TASK:
List, from the lines below, each one with "effective" in it.

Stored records
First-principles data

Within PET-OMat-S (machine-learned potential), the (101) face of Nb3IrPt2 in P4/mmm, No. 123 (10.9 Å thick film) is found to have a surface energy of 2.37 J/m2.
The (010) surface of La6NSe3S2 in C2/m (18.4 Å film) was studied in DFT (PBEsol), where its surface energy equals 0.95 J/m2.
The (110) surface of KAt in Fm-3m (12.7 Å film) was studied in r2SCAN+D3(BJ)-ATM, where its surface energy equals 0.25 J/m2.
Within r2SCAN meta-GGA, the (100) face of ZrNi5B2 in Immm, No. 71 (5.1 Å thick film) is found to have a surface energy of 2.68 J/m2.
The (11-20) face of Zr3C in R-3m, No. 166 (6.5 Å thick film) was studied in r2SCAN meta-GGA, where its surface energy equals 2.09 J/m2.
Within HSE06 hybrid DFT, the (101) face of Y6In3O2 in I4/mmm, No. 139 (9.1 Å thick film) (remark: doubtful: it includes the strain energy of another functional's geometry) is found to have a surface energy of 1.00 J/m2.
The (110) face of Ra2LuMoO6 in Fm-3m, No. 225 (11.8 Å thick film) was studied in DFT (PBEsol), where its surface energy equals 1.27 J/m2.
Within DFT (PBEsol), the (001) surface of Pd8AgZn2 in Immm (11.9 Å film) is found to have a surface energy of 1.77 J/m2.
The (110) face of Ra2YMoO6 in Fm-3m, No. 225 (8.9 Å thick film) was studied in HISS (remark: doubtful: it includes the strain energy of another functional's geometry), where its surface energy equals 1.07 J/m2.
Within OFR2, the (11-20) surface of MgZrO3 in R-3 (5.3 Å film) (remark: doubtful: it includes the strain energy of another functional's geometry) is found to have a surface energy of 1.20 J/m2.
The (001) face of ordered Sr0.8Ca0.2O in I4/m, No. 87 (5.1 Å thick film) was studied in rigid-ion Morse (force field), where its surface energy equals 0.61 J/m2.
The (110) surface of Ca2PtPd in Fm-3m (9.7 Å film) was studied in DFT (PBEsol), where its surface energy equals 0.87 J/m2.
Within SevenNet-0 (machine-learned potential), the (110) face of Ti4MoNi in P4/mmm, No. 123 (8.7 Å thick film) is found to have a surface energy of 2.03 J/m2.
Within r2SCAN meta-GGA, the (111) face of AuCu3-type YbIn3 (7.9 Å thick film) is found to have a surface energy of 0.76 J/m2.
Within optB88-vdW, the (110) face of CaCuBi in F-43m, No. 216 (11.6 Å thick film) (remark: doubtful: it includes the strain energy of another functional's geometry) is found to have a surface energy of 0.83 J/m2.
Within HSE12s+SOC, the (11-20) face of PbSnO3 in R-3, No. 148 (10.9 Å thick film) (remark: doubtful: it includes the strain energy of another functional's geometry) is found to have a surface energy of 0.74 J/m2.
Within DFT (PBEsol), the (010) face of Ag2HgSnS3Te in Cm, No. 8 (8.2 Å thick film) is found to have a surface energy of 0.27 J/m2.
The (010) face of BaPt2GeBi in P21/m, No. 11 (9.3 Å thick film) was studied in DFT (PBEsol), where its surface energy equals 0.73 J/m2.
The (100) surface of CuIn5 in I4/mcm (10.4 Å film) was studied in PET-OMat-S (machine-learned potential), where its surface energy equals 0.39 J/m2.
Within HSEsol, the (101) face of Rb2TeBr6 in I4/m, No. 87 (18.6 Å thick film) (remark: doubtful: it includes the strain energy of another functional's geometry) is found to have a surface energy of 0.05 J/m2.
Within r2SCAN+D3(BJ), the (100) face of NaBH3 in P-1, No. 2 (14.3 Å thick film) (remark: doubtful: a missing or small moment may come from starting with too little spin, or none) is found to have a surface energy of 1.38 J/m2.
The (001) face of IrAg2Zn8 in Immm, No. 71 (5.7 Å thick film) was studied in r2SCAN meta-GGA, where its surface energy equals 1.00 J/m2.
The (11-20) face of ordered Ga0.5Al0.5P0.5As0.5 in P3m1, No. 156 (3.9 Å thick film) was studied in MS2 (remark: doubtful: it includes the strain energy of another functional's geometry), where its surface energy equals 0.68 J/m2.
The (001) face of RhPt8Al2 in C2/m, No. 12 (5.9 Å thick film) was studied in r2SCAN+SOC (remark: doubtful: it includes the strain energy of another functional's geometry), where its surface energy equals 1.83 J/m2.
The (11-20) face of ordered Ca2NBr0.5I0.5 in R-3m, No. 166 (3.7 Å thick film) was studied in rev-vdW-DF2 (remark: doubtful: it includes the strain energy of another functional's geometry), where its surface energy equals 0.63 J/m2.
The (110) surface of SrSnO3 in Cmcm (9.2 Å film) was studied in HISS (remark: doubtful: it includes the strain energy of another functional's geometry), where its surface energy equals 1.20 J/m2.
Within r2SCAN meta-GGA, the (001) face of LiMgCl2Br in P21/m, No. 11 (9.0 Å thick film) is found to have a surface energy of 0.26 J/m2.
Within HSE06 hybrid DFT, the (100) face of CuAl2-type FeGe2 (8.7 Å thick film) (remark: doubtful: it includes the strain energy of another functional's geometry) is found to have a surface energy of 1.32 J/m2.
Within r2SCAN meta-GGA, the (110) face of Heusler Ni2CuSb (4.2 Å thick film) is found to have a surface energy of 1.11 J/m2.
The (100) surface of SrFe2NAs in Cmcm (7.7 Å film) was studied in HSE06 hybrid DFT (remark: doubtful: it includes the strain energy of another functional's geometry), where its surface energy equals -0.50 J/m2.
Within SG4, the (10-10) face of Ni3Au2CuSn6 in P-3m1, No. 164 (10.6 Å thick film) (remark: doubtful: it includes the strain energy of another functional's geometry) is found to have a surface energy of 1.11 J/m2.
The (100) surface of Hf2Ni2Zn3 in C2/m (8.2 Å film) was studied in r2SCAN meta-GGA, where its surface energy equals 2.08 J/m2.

---

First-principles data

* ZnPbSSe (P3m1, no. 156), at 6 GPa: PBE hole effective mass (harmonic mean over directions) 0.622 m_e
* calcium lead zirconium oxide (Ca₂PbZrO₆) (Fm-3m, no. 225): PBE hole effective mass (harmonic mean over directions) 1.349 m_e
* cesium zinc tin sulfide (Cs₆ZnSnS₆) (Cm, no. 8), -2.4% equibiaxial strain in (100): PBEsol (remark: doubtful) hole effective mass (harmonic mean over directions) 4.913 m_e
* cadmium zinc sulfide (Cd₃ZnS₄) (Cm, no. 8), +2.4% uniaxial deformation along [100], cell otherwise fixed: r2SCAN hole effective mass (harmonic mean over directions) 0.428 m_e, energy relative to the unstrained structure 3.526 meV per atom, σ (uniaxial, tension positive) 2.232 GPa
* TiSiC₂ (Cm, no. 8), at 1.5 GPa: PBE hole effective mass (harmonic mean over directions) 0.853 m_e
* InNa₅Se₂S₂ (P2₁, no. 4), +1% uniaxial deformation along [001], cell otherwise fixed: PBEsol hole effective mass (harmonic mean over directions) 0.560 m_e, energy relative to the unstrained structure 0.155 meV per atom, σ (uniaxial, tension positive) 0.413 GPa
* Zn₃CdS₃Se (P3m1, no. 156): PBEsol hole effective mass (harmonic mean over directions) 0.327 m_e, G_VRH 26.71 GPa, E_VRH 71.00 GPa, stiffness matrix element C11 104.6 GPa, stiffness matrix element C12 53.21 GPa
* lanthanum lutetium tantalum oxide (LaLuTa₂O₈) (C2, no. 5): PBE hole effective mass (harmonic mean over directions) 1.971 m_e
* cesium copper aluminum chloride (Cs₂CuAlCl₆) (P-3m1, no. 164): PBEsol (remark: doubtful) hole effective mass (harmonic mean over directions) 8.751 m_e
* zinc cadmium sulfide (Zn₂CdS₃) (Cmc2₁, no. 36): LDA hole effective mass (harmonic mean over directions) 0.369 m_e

EXERCISE RESPONSE:
* ZnPbSSe (P3m1, no. 156), at 6 GPa: PBE hole effective mass (harmonic mean over directions) 0.622 m_e
* calcium lead zirconium oxide (Ca₂PbZrO₆) (Fm-3m, no. 225): PBE hole effective mass (harmonic mean over directions) 1.349 m_e
* cesium zinc tin sulfide (Cs₆ZnSnS₆) (Cm, no. 8), -2.4% equibiaxial strain in (100): PBEsol (remark: doubtful) hole effective mass (harmonic mean over directions) 4.913 m_e
* cadmium zinc sulfide (Cd₃ZnS₄) (Cm, no. 8), +2.4% uniaxial deformation along [100], cell otherwise fixed: r2SCAN hole effective mass (harmonic mean over directions) 0.428 m_e, energy relative to the unstrained structure 3.526 meV per atom, σ (uniaxial, tension positive) 2.232 GPa
* TiSiC₂ (Cm, no. 8), at 1.5 GPa: PBE hole effective mass (harmonic mean over directions) 0.853 m_e
* InNa₅Se₂S₂ (P2₁, no. 4), +1% uniaxial deformation along [001], cell otherwise fixed: PBEsol hole effective mass (harmonic mean over directions) 0.560 m_e, energy relative to the unstrained structure 0.155 meV per atom, σ (uniaxial, tension positive) 0.413 GPa
* Zn₃CdS₃Se (P3m1, no. 156): PBEsol hole effective mass (harmonic mean over directions) 0.327 m_e, G_VRH 26.71 GPa, E_VRH 71.00 GPa, stiffness matrix element C11 104.6 GPa, stiffness matrix element C12 53.21 GPa
* lanthanum lutetium tantalum oxide (LaLuTa₂O₈) (C2, no. 5): PBE hole effective mass (harmonic mean over directions) 1.971 m_e
* cesium copper aluminum chloride (Cs₂CuAlCl₆) (P-3m1, no. 164): PBEsol (remark: doubtful) hole effective mass (harmonic mean over directions) 8.751 m_e
* zinc cadmium sulfide (Zn₂CdS₃) (Cmc2₁, no. 36): LDA hole effective mass (harmonic mean over directions) 0.369 m_e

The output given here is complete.